▶ Problem to solve: Print, in exact form, the lines below from the one containing "Si₂₈B₂₄N₅₄C₈H₁₀ model of" through the one containing "amorphous Hf2Si2O5N2 &", and omit all others.

##### Records supplied #####

Crystal & System & Method & Remark & Result \\
\hline
hydrogenated amorphous silicon carbonitride (SiCN:H) with 39% H (modelled as Si36N22C28H54) & reaction Si-C + CH3OH → Si-OCH3 + H-C of one molecule with one Si-C bond, at one 1.89 Å bond picked as typical, with the attacked Si bonded to 3 N and 1 C, and the leaving C to 2 H and 2 Si at angles of 107°, 110° and 115° to the bond & PBE0-D3(BJ) on r2SCAN+rVV10 geometries & the glass is a bond-switching model & calculated Γ-point band gap of the cell before the molecule is introduced 5.46 eV; calculated band gap Eg of the simulation cell (Γ point, pre-reactive complex) 5.52 eV; calculated Eg(Γ) at the transition state 5.43 eV; calculated Γ-point electronic gap of the cell in the reaction's final state 5.43 eV \\
Si₂₈B₂₄N₅₄C₈H₁₀ model of amorphous SiBCN with 8 at.% hydrogen & reaction Si-N + H2 → Si-H + H-N of one molecule with one Si-N bond, at one 1.9 Å bond picked for a low product, with the attacked Si bonded to 3 N and 1 C, and the leaving N to 1 B and 2 Si at angles of 103° and 154° to the bond & PBE0-D3(BJ) on r2SCAN+rVV10 geometries & the glass is a bond-switching model; this glass's gap and easiest reactions may be those of defects & calculated Γ-point band gap of the cell before the molecule is introduced 4.09 eV; calculated band gap Eg of the simulation cell (Γ point, pre-reactive complex) 4.30 eV; calculated Eg(Γ) at the transition state 3.87 eV; calculated Γ-point electronic gap of the cell in the reaction's final state 4.28 eV \\
amorphous Hf2Si2O5N2 & reaction Si-N + NH3 → Si-NH2 + H-N of one molecule with one Si-N bond, at one 1.7 Å bond picked as typical, with the attacked Si bonded to 2 O and 2 N, and the leaving N to 3 Si at angles of 122° and 123° to the bond & PBE0-D3(BJ) on r2SCAN+rVV10 geometries & a learned potential made the glass; the attacked bond doesn't fully break & calculated Γ-point electronic gap of the cell in the reaction's final state 4.89 eV \\
InGaZnO₄ with an amorphous structure & reaction In-O + H2O → In-OH + H-O of one molecule with one In-O bond, at one 2.1 Å bond picked for a low product, with the attacked In bonded to 5 O, and the leaving O to 2 In and 2 Zn at angles of 101°, 119° and 128° to the bond & PBE0-D3(BJ) on r2SCAN+rVV10 geometries & a learned potential made the glass; the molecule falls apart with no barrier; the attacked bond doesn't fully break & calculated Γ-point electronic gap of the cell in the reaction's final state 3.36 eV \\
amorphous Si4O5N2 & reaction Si-N + NH3 → Si-NH2 + H-N of one molecule with one Si-N bond, at one 1.84 Å bond picked for a low transition state and for a low product, with the attacked Si bonded to 3 O and 1 N, and the leaving N to 3 Si at angles of 110° and 142° to the bond & PBE0-D3(BJ) on r2SCAN+rVV10 geometries & a learned potential made the glass & calculated Γ-point band gap of the cell before the molecule is introduced 6.07 eV \\
LaAlO₃ with an amorphous structure & reaction La-O + HF → La-F + H-O of one molecule with one La-O bond, at a representative 2.59 Å La–O bond, with the attacked La coordinated by 7 O, and the leaving O by 1 Al and 3 La at 92°, 99° and 102° to that bond & PBE0-D3(BJ) on r2SCAN+rVV10 geometries & a learned potential made the glass; the molecule falls apart with no barrier & calculated Γ-point electronic gap of the cell in the reaction's final state 6.07 eV \\
organosilicate glass (SiCOH) with CH3/Si = 1/3 (Si₃₀C₁₀O₅₅H₃₀ model) & reaction Si-CH3 + NH3 → Si-NH2 + CH4 of one molecule with one Si-CH3 bond, single typical site: bond length 1.83 Å, Si under attack with 3 O and 1 C neighbors, departing C with 3 H and 1 Si neighbors and angles to the bond of 108°, 112° and 113° & r2SCAN+rVV10 & the glass is a bond-switching model & calculated Γ-point band gap of the cell before the molecule is introduced 6.16 eV; calculated band gap Eg of the simulation cell (Γ point, pre-reactive complex) 5.03 eV; calculated Eg(Γ) at the transition state 4.72 eV; calculated Γ-point electronic gap of the cell in the reaction's final state 5.23 eV \\
Si₂N₂O with an amorphous structure & reaction Si-O + HBr → Si-Br + H-O of one molecule with one Si-O bond, for one representative 1.64 Å Si–O bond, attacked Si coordinated by 1 O and 3 N, leaving O by 2 Si, Si–O–Si angle 126° & r2SCAN+rVV10 & a learned potential made the glass; the highest of 2 saddles & calculated Eg(Γ) at the transition state 3.79 eV \\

#####

▶ Result of the task:
Si₂₈B₂₄N₅₄C₈H₁₀ model of amorphous SiBCN with 8 at.% hydrogen & reaction Si-N + H2 → Si-H + H-N of one molecule with one Si-N bond, at one 1.9 Å bond picked for a low product, with the attacked Si bonded to 3 N and 1 C, and the leaving N to 1 B and 2 Si at angles of 103° and 154° to the bond & PBE0-D3(BJ) on r2SCAN+rVV10 geometries & the glass is a bond-switching model; this glass's gap and easiest reactions may be those of defects & calculated Γ-point band gap of the cell before the molecule is introduced 4.09 eV; calculated band gap Eg of the simulation cell (Γ point, pre-reactive complex) 4.30 eV; calculated Eg(Γ) at the transition state 3.87 eV; calculated Γ-point electronic gap of the cell in the reaction's final state 4.28 eV \\
amorphous Hf2Si2O5N2 & reaction Si-N + NH3 → Si-NH2 + H-N of one molecule with one Si-N bond, at one 1.7 Å bond picked as typical, with the attacked Si bonded to 2 O and 2 N, and the leaving N to 3 Si at angles of 122° and 123° to the bond & PBE0-D3(BJ) on r2SCAN+rVV10 geometries & a learned potential made the glass; the attacked bond doesn't fully break & calculated Γ-point electronic gap of the cell in the reaction's final state 4.89 eV \\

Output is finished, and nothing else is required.